» Work request
Starting at the top of the entries below, set down each line exactly as written, and stop after the line containing "TaReGe0.9Sb0.1 (P-62m, #189) is 6.98".

» Data provided
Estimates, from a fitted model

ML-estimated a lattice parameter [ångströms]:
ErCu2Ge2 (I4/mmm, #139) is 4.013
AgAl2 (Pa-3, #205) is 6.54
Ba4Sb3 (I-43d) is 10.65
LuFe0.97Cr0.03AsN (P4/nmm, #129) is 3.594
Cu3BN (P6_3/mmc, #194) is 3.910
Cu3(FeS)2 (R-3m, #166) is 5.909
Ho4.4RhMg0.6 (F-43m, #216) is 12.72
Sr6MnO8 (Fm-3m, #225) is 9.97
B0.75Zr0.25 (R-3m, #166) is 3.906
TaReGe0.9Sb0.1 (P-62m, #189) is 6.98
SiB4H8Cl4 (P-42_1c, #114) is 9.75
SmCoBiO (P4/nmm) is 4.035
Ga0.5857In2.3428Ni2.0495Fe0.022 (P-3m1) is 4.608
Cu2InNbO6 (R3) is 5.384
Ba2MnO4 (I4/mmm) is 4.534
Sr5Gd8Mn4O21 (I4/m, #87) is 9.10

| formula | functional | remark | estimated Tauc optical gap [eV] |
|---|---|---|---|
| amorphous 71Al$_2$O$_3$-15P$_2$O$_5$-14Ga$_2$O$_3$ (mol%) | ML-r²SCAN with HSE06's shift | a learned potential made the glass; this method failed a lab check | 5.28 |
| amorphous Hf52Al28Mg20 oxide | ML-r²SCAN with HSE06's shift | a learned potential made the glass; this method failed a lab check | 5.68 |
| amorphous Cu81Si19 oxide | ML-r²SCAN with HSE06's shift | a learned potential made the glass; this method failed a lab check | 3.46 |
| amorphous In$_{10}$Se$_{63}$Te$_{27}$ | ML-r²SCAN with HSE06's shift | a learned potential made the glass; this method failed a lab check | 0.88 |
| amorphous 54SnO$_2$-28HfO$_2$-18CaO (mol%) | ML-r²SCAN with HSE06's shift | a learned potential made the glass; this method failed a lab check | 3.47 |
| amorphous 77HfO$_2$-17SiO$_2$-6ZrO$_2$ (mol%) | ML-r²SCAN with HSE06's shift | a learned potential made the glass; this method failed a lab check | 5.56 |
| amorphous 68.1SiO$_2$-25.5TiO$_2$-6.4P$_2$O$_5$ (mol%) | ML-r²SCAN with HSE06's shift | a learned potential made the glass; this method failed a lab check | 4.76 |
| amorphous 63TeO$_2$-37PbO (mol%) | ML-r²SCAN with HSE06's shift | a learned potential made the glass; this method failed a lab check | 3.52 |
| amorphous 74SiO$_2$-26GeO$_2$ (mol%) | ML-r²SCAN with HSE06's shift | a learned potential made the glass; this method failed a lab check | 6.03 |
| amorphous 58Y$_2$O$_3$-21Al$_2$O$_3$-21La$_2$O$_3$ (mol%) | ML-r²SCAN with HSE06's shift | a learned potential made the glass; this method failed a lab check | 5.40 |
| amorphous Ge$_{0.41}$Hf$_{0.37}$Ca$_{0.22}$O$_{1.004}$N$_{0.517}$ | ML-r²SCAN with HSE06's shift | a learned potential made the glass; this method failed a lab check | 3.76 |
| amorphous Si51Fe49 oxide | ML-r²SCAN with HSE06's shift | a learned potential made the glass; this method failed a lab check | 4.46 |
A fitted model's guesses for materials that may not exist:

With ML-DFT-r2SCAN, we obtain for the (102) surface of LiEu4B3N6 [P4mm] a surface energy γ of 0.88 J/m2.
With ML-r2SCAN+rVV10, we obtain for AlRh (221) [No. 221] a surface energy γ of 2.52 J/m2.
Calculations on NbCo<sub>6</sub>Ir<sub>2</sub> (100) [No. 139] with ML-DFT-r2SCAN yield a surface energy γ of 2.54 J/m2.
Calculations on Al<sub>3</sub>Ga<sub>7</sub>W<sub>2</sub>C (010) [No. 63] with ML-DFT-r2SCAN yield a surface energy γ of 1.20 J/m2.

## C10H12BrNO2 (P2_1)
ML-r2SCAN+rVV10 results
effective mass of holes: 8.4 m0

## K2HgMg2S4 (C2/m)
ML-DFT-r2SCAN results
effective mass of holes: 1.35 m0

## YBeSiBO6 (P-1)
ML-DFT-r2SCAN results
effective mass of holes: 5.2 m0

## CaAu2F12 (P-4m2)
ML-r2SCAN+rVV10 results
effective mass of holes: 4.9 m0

» Reply to the task
Estimates, from a fitted model

ML-estimated a lattice parameter [ångströms]:
ErCu2Ge2 (I4/mmm, #139) is 4.013
AgAl2 (Pa-3, #205) is 6.54
Ba4Sb3 (I-43d) is 10.65
LuFe0.97Cr0.03AsN (P4/nmm, #129) is 3.594
Cu3BN (P6_3/mmc, #194) is 3.910
Cu3(FeS)2 (R-3m, #166) is 5.909
Ho4.4RhMg0.6 (F-43m, #216) is 12.72
Sr6MnO8 (Fm-3m, #225) is 9.97
B0.75Zr0.25 (R-3m, #166) is 3.906
TaReGe0.9Sb0.1 (P-62m, #189) is 6.98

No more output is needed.